▶ [WORK INSTRUCTIONS] Repeat the entries in full. Each line must match exactly.

▶ [STUDY MATERIAL]
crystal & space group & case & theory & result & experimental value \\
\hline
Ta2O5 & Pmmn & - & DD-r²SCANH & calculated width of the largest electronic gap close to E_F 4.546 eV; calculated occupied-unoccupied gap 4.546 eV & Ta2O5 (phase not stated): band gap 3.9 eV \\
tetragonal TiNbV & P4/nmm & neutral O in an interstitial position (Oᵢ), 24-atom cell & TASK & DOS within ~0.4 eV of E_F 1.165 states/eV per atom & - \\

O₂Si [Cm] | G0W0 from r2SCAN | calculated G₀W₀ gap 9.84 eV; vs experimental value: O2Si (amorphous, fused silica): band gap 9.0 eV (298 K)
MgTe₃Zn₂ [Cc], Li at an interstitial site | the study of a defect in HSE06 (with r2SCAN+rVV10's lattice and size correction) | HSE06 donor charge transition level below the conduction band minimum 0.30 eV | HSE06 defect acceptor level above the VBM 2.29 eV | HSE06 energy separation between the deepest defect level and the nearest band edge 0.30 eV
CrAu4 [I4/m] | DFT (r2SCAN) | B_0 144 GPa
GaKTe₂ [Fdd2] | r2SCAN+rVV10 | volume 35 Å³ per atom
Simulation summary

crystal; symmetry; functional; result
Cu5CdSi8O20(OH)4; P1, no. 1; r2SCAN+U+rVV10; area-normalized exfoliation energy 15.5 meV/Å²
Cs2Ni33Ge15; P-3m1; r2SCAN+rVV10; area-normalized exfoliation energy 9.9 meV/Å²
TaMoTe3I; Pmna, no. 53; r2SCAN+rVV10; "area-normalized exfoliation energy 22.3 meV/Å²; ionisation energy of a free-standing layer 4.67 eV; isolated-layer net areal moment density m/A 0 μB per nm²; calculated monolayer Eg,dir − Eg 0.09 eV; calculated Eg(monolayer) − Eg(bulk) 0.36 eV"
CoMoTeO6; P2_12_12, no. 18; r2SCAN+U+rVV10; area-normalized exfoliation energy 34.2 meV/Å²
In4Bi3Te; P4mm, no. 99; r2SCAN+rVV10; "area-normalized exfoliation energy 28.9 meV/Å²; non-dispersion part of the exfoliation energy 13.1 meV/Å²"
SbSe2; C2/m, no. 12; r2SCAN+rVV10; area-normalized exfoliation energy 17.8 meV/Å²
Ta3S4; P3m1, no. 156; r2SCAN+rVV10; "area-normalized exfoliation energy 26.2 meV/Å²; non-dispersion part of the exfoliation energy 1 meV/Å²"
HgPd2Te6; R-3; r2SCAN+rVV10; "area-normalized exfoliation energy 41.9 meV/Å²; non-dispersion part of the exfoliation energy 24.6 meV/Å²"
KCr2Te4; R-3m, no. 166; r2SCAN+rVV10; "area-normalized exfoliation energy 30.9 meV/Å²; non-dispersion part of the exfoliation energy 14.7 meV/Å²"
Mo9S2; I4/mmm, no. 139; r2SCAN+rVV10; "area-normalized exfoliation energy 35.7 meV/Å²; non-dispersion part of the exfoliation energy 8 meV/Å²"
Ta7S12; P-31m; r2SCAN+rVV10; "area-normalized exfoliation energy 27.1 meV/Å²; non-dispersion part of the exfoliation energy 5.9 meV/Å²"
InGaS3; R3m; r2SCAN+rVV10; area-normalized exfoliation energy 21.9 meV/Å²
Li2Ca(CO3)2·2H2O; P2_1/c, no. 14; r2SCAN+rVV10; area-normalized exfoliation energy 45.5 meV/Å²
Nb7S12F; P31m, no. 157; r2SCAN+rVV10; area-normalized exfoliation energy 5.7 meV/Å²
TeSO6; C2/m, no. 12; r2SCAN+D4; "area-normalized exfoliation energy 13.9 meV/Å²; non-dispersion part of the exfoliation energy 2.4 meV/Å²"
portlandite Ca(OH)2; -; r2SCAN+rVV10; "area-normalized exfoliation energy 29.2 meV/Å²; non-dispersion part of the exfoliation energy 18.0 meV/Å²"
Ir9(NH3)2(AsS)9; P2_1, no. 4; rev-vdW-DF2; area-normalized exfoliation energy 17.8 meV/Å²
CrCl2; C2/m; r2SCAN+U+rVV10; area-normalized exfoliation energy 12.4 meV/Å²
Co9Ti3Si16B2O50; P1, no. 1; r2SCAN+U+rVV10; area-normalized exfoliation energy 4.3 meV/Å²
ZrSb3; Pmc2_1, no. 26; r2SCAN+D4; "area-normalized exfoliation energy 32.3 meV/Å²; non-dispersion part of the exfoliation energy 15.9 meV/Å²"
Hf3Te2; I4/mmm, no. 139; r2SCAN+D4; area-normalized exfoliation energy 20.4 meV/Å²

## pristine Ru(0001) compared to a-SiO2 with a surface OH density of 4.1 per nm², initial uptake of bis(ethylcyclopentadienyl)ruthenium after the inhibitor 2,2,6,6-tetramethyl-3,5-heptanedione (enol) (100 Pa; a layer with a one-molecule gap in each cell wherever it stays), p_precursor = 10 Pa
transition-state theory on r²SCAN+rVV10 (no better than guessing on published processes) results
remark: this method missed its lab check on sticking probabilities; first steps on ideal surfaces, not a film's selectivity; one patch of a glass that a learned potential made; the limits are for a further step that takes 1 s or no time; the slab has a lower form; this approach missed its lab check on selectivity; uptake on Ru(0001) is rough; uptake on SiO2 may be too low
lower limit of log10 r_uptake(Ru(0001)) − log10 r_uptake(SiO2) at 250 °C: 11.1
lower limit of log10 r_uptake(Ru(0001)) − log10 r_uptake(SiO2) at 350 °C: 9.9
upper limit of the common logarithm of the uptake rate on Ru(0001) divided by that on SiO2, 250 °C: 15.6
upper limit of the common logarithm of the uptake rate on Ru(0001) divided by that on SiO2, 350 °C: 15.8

▶ [EXERCISE RESULT]
crystal & space group & case & theory & result & experimental value \\
\hline
Ta2O5 & Pmmn & - & DD-r²SCANH & calculated width of the largest electronic gap close to E_F 4.546 eV; calculated occupied-unoccupied gap 4.546 eV & Ta2O5 (phase not stated): band gap 3.9 eV \\
tetragonal TiNbV & P4/nmm & neutral O in an interstitial position (Oᵢ), 24-atom cell & TASK & DOS within ~0.4 eV of E_F 1.165 states/eV per atom & - \\

O₂Si [Cm] | G0W0 from r2SCAN | calculated G₀W₀ gap 9.84 eV; vs experimental value: O2Si (amorphous, fused silica): band gap 9.0 eV (298 K)
MgTe₃Zn₂ [Cc], Li at an interstitial site | the study of a defect in HSE06 (with r2SCAN+rVV10's lattice and size correction) | HSE06 donor charge transition level below the conduction band minimum 0.30 eV | HSE06 defect acceptor level above the VBM 2.29 eV | HSE06 energy separation between the deepest defect level and the nearest band edge 0.30 eV
CrAu4 [I4/m] | DFT (r2SCAN) | B_0 144 GPa
GaKTe₂ [Fdd2] | r2SCAN+rVV10 | volume 35 Å³ per atom
Simulation summary

crystal; symmetry; functional; result
Cu5CdSi8O20(OH)4; P1, no. 1; r2SCAN+U+rVV10; area-normalized exfoliation energy 15.5 meV/Å²
Cs2Ni33Ge15; P-3m1; r2SCAN+rVV10; area-normalized exfoliation energy 9.9 meV/Å²
TaMoTe3I; Pmna, no. 53; r2SCAN+rVV10; "area-normalized exfoliation energy 22.3 meV/Å²; ionisation energy of a free-standing layer 4.67 eV; isolated-layer net areal moment density m/A 0 μB per nm²; calculated monolayer Eg,dir − Eg 0.09 eV; calculated Eg(monolayer) − Eg(bulk) 0.36 eV"
CoMoTeO6; P2_12_12, no. 18; r2SCAN+U+rVV10; area-normalized exfoliation energy 34.2 meV/Å²
In4Bi3Te; P4mm, no. 99; r2SCAN+rVV10; "area-normalized exfoliation energy 28.9 meV/Å²; non-dispersion part of the exfoliation energy 13.1 meV/Å²"
SbSe2; C2/m, no. 12; r2SCAN+rVV10; area-normalized exfoliation energy 17.8 meV/Å²
Ta3S4; P3m1, no. 156; r2SCAN+rVV10; "area-normalized exfoliation energy 26.2 meV/Å²; non-dispersion part of the exfoliation energy 1 meV/Å²"
HgPd2Te6; R-3; r2SCAN+rVV10; "area-normalized exfoliation energy 41.9 meV/Å²; non-dispersion part of the exfoliation energy 24.6 meV/Å²"
KCr2Te4; R-3m, no. 166; r2SCAN+rVV10; "area-normalized exfoliation energy 30.9 meV/Å²; non-dispersion part of the exfoliation energy 14.7 meV/Å²"
Mo9S2; I4/mmm, no. 139; r2SCAN+rVV10; "area-normalized exfoliation energy 35.7 meV/Å²; non-dispersion part of the exfoliation energy 8 meV/Å²"
Ta7S12; P-31m; r2SCAN+rVV10; "area-normalized exfoliation energy 27.1 meV/Å²; non-dispersion part of the exfoliation energy 5.9 meV/Å²"
InGaS3; R3m; r2SCAN+rVV10; area-normalized exfoliation energy 21.9 meV/Å²
Li2Ca(CO3)2·2H2O; P2_1/c, no. 14; r2SCAN+rVV10; area-normalized exfoliation energy 45.5 meV/Å²
Nb7S12F; P31m, no. 157; r2SCAN+rVV10; area-normalized exfoliation energy 5.7 meV/Å²
TeSO6; C2/m, no. 12; r2SCAN+D4; "area-normalized exfoliation energy 13.9 meV/Å²; non-dispersion part of the exfoliation energy 2.4 meV/Å²"
portlandite Ca(OH)2; -; r2SCAN+rVV10; "area-normalized exfoliation energy 29.2 meV/Å²; non-dispersion part of the exfoliation energy 18.0 meV/Å²"
Ir9(NH3)2(AsS)9; P2_1, no. 4; rev-vdW-DF2; area-normalized exfoliation energy 17.8 meV/Å²
CrCl2; C2/m; r2SCAN+U+rVV10; area-normalized exfoliation energy 12.4 meV/Å²
Co9Ti3Si16B2O50; P1, no. 1; r2SCAN+U+rVV10; area-normalized exfoliation energy 4.3 meV/Å²
ZrSb3; Pmc2_1, no. 26; r2SCAN+D4; "area-normalized exfoliation energy 32.3 meV/Å²; non-dispersion part of the exfoliation energy 15.9 meV/Å²"
Hf3Te2; I4/mmm, no. 139; r2SCAN+D4; area-normalized exfoliation energy 20.4 meV/Å²

## pristine Ru(0001) compared to a-SiO2 with a surface OH density of 4.1 per nm², initial uptake of bis(ethylcyclopentadienyl)ruthenium after the inhibitor 2,2,6,6-tetramethyl-3,5-heptanedione (enol) (100 Pa; a layer with a one-molecule gap in each cell wherever it stays), p_precursor = 10 Pa
transition-state theory on r²SCAN+rVV10 (no better than guessing on published processes) results
remark: this method missed its lab check on sticking probabilities; first steps on ideal surfaces, not a film's selectivity; one patch of a glass that a learned potential made; the limits are for a further step that takes 1 s or no time; the slab has a lower form; this approach missed its lab check on selectivity; uptake on Ru(0001) is rough; uptake on SiO2 may be too low
lower limit of log10 r_uptake(Ru(0001)) − log10 r_uptake(SiO2) at 250 °C: 11.1
lower limit of log10 r_uptake(Ru(0001)) − log10 r_uptake(SiO2) at 350 °C: 9.9
upper limit of the common logarithm of the uptake rate on Ru(0001) divided by that on SiO2, 250 °C: 15.6
upper limit of the common logarithm of the uptake rate on Ru(0001) divided by that on SiO2, 350 °C: 15.8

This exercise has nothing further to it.